What you are asked to do:
Take each line of the entries below that contains "oxide" and copy it.

Extracted data entries
Surrogate-model predictions for known or invented materials

Compound; Space group; System; Theory; Remark; Ionisation energy [eV]
CaGeSi₂O₆ (1 1 0) surface; C2/c; from the bulk band edges; ML-r2SCAN+U; -; 6.60
MgCl2; Fm-3m; (331) surface, from the bulk band edges; ML-hybrid DFT (HSE06); -; 8.80
strontium zirconium oxide SrZrO₃; P2₁/m; (0 0 1) slab, from the bulk band edges; ML-DFT (r2SCAN); -; 5.89
ordered Hg₀.₅Cd₀.₅Se (0 1 0) surface; Pna2₁; from the bulk band edges; ML-hybrid DFT (HSE06); -; 6.01
Y2Sc4Ti6O21; Pmmm; (112) surface, from the bulk band edges; ML-hybrid DFT (HSE06); -; 7.47
Zn₄B₆O₁₂Te (1 1 0) surface; I4̄3m; from the bulk band edges; ML-hybrid DFT (HSE06); -; 8.19
6H-perovskite Ba₃YRu₂O₉ (112̄0) surface; -; from the bulk band edges; ML-hybrid DFT (HSE06); -; 5.08
K2LaCeTe4; P2/m; (001) surface, from the bulk band edges; ML-r2SCAN+rVV10; -; 2.20
nickel manganese oxide Ni₈MnO₉; P3̄1m; (101̄1) slab, from the bulk band edges; ML-r2SCAN+U; -; 4.48
In2AlCrO6; R3; (01-15) surface, from the bulk band edges; ML-DFT (r2SCAN); -; 6.47
cobalt manganese oxide CoMnO₂; I4̄2d; (1 1 2) slab, from the bulk band edges; ML-r2SCAN+U; -; 4.76
CaAl₉ZrO₁₅(ScO₃); P6₃/m; (112̄0) slab, from the bulk band edges; ML-DFT (r2SCAN); -; 6.65
strontium platinum oxide Sr₂Pt₃O₈; R3̄m; (0001) slab, from the bulk band edges; ML-DFT (r2SCAN); -; 2.26
sodium neodymium silver oxide Na₇Nd₈AgO₁₆; Fm3̄m; (1 1 0) slab, from the bulk band edges; ML-DFT (r2SCAN); 4f levels left out; 3.77
Rb2AgSb; F-43m; (110) surface, from the bulk band edges; ML-hybrid DFT (HSE06); -; 2.99
SnFeGe2O6; C2/c; (010) surface, from the bulk band edges; ML-r2SCAN+U; -; 5.30
potassium lithium telluride KLiTe; P4/nmm; (1 0 0) slab, from the bulk band edges; ML-hybrid DFT (HSE06); -; 4.54
K₅P₃O₁₀ (0 0 1) surface; I4/m; from the bulk band edges; ML-DFT (r2SCAN); -; 5.07
Ba2MgSi6O6N6; R-3; (0001) surface, from the bulk band edges; ML-hybrid DFT (HSE06); -; 4.41
barium silver titanium sulfide BaAg₂TiS₄; I222; (0 0 1) slab, from the bulk band edges; ML-hybrid DFT (HSE06); -; 5.19
In2ZnSiSeS3; P-1; (011) surface, from the bulk band edges; ML-hybrid DFT (HSE06); -; 5.27
FrInP2S7; C2; (11-1) surface, from the bulk band edges; ML-hybrid DFT (HSE06); -; 6.34
BaSrNb2O7; Immm; (011) surface, from the bulk band edges; ML-hybrid DFT (HSE06); -; 6.94
barium manganese oxide Ba₃Mn₂O₇; I4/mmm; (0 0 1) slab, from the bulk band edges; ML-hybrid DFT (HSE06); -; 3.79
calcium magnesium selenide CaMg₂Se₃; Cc; (0 1 0) slab, from the bulk band edges; ML-r2SCAN+rVV10; -; 5.94
potassium thallium plutonium oxide K₂TlPu₃O₁₂; R3̄m; (0001) slab, from the bulk band edges; ML-r2SCAN+U; -; 5.29
calcium tungsten oxide CaWO₄; I4₁/amd; (0 0 1) slab, from the bulk band edges; ML-hybrid DFT (HSE06); -; 9.01
chalcopyrite MgGeSb₂ (0 0 1) surface; -; from the bulk band edges; ML-hybrid DFT (HSE06); -; 4.95
cerium sulfide CeS₂; Fm3̄m; (1 1 0) slab, from the bulk band edges; ML-DFT (r2SCAN); -; 5.54
hafnium nitride Hf₃N₄; I4̄3d; (1 1 0) slab, from the bulk band edges; ML-hybrid DFT (HSE06); -; 3.56
Ba2Si3S8; P21; (102) surface, from the bulk band edges; ML-DFT (r2SCAN); -; 5.82
thallium indium selenide TlIn₃Se₄; I422; (3 3 2) slab, from the bulk band edges; ML-r2SCAN+rVV10; -; 4.96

Expected output:
strontium zirconium oxide SrZrO₃; P2₁/m; (0 0 1) slab, from the bulk band edges; ML-DFT (r2SCAN); -; 5.89
nickel manganese oxide Ni₈MnO₉; P3̄1m; (101̄1) slab, from the bulk band edges; ML-r2SCAN+U; -; 4.48
cobalt manganese oxide CoMnO₂; I4̄2d; (1 1 2) slab, from the bulk band edges; ML-r2SCAN+U; -; 4.76
strontium platinum oxide Sr₂Pt₃O₈; R3̄m; (0001) slab, from the bulk band edges; ML-DFT (r2SCAN); -; 2.26
sodium neodymium silver oxide Na₇Nd₈AgO₁₆; Fm3̄m; (1 1 0) slab, from the bulk band edges; ML-DFT (r2SCAN); 4f levels left out; 3.77
barium manganese oxide Ba₃Mn₂O₇; I4/mmm; (0 0 1) slab, from the bulk band edges; ML-hybrid DFT (HSE06); -; 3.79
potassium thallium plutonium oxide K₂TlPu₃O₁₂; R3̄m; (0001) slab, from the bulk band edges; ML-r2SCAN+U; -; 5.29
calcium tungsten oxide CaWO₄; I4₁/amd; (0 0 1) slab, from the bulk band edges; ML-hybrid DFT (HSE06); -; 9.01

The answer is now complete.